WHAT THE TASK REQUIRES » The reply must return each line of the data exactly.
Segment Start: PROVIDED DATA
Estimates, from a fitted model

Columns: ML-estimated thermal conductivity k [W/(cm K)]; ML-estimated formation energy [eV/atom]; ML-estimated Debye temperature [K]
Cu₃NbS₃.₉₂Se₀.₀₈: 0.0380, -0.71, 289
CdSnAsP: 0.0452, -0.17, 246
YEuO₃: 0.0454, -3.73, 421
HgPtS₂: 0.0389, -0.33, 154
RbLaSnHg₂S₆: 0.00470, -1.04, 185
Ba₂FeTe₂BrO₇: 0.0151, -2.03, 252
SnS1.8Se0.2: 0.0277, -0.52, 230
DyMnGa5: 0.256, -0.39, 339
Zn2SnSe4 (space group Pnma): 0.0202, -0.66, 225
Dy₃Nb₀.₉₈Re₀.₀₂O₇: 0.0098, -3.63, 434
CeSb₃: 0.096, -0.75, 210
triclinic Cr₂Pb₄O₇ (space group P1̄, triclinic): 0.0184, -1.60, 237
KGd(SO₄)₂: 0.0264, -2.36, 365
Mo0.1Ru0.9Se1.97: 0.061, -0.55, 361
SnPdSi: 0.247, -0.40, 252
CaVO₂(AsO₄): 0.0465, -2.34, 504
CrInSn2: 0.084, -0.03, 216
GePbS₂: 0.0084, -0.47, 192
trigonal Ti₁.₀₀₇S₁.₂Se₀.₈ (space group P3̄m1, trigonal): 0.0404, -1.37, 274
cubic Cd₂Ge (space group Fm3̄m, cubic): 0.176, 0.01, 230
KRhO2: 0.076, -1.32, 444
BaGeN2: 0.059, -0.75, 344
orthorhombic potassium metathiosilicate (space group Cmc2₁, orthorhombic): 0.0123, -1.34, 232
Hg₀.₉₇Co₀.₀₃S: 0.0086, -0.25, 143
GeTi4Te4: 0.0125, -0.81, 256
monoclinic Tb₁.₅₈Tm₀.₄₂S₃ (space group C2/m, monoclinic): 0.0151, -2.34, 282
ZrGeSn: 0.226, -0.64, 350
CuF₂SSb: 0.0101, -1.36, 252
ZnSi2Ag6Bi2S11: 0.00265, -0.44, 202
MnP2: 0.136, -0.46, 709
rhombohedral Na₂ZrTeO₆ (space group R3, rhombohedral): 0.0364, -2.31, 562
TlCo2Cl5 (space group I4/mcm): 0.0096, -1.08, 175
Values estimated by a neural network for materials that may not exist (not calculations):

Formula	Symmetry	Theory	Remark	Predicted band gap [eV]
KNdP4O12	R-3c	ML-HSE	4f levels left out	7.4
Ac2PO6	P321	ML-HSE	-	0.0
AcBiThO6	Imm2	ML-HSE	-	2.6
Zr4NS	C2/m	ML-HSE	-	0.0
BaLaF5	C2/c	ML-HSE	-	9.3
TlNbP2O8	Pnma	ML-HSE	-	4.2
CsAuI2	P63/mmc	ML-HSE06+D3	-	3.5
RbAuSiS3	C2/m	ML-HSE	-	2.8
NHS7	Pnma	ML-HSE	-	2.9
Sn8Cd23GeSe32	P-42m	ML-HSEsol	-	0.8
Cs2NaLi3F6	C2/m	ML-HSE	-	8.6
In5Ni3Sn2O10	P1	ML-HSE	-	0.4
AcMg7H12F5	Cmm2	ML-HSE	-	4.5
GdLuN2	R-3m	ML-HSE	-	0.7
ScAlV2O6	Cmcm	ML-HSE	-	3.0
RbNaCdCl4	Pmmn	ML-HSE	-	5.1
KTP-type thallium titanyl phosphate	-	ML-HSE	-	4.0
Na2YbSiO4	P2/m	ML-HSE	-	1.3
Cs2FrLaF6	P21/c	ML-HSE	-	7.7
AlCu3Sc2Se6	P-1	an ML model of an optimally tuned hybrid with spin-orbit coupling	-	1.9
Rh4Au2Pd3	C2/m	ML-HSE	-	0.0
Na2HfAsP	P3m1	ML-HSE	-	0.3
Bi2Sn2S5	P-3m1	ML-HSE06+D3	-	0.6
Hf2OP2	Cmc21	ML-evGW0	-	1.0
Segment End: PROVIDED DATA
SOLVED EXERCISE »
Estimates, from a fitted model

Columns: ML-estimated thermal conductivity k [W/(cm K)]; ML-estimated formation energy [eV/atom]; ML-estimated Debye temperature [K]
Cu₃NbS₃.₉₂Se₀.₀₈: 0.0380, -0.71, 289
CdSnAsP: 0.0452, -0.17, 246
YEuO₃: 0.0454, -3.73, 421
HgPtS₂: 0.0389, -0.33, 154
RbLaSnHg₂S₆: 0.00470, -1.04, 185
Ba₂FeTe₂BrO₇: 0.0151, -2.03, 252
SnS1.8Se0.2: 0.0277, -0.52, 230
DyMnGa5: 0.256, -0.39, 339
Zn2SnSe4 (space group Pnma): 0.0202, -0.66, 225
Dy₃Nb₀.₉₈Re₀.₀₂O₇: 0.0098, -3.63, 434
CeSb₃: 0.096, -0.75, 210
triclinic Cr₂Pb₄O₇ (space group P1̄, triclinic): 0.0184, -1.60, 237
KGd(SO₄)₂: 0.0264, -2.36, 365
Mo0.1Ru0.9Se1.97: 0.061, -0.55, 361
SnPdSi: 0.247, -0.40, 252
CaVO₂(AsO₄): 0.0465, -2.34, 504
CrInSn2: 0.084, -0.03, 216
GePbS₂: 0.0084, -0.47, 192
trigonal Ti₁.₀₀₇S₁.₂Se₀.₈ (space group P3̄m1, trigonal): 0.0404, -1.37, 274
cubic Cd₂Ge (space group Fm3̄m, cubic): 0.176, 0.01, 230
KRhO2: 0.076, -1.32, 444
BaGeN2: 0.059, -0.75, 344
orthorhombic potassium metathiosilicate (space group Cmc2₁, orthorhombic): 0.0123, -1.34, 232
Hg₀.₉₇Co₀.₀₃S: 0.0086, -0.25, 143
GeTi4Te4: 0.0125, -0.81, 256
monoclinic Tb₁.₅₈Tm₀.₄₂S₃ (space group C2/m, monoclinic): 0.0151, -2.34, 282
ZrGeSn: 0.226, -0.64, 350
CuF₂SSb: 0.0101, -1.36, 252
ZnSi2Ag6Bi2S11: 0.00265, -0.44, 202
MnP2: 0.136, -0.46, 709
rhombohedral Na₂ZrTeO₆ (space group R3, rhombohedral): 0.0364, -2.31, 562
TlCo2Cl5 (space group I4/mcm): 0.0096, -1.08, 175
Values estimated by a neural network for materials that may not exist (not calculations):

Formula	Symmetry	Theory	Remark	Predicted band gap [eV]
KNdP4O12	R-3c	ML-HSE	4f levels left out	7.4
Ac2PO6	P321	ML-HSE	-	0.0
AcBiThO6	Imm2	ML-HSE	-	2.6
Zr4NS	C2/m	ML-HSE	-	0.0
BaLaF5	C2/c	ML-HSE	-	9.3
TlNbP2O8	Pnma	ML-HSE	-	4.2
CsAuI2	P63/mmc	ML-HSE06+D3	-	3.5
RbAuSiS3	C2/m	ML-HSE	-	2.8
NHS7	Pnma	ML-HSE	-	2.9
Sn8Cd23GeSe32	P-42m	ML-HSEsol	-	0.8
Cs2NaLi3F6	C2/m	ML-HSE	-	8.6
In5Ni3Sn2O10	P1	ML-HSE	-	0.4
AcMg7H12F5	Cmm2	ML-HSE	-	4.5
GdLuN2	R-3m	ML-HSE	-	0.7
ScAlV2O6	Cmcm	ML-HSE	-	3.0
RbNaCdCl4	Pmmn	ML-HSE	-	5.1
KTP-type thallium titanyl phosphate	-	ML-HSE	-	4.0
Na2YbSiO4	P2/m	ML-HSE	-	1.3
Cs2FrLaF6	P21/c	ML-HSE	-	7.7
AlCu3Sc2Se6	P-1	an ML model of an optimally tuned hybrid with spin-orbit coupling	-	1.9
Rh4Au2Pd3	C2/m	ML-HSE	-	0.0
Na2HfAsP	P3m1	ML-HSE	-	0.3
Bi2Sn2S5	P-3m1	ML-HSE06+D3	-	0.6
Hf2OP2	Cmc21	ML-evGW0	-	1.0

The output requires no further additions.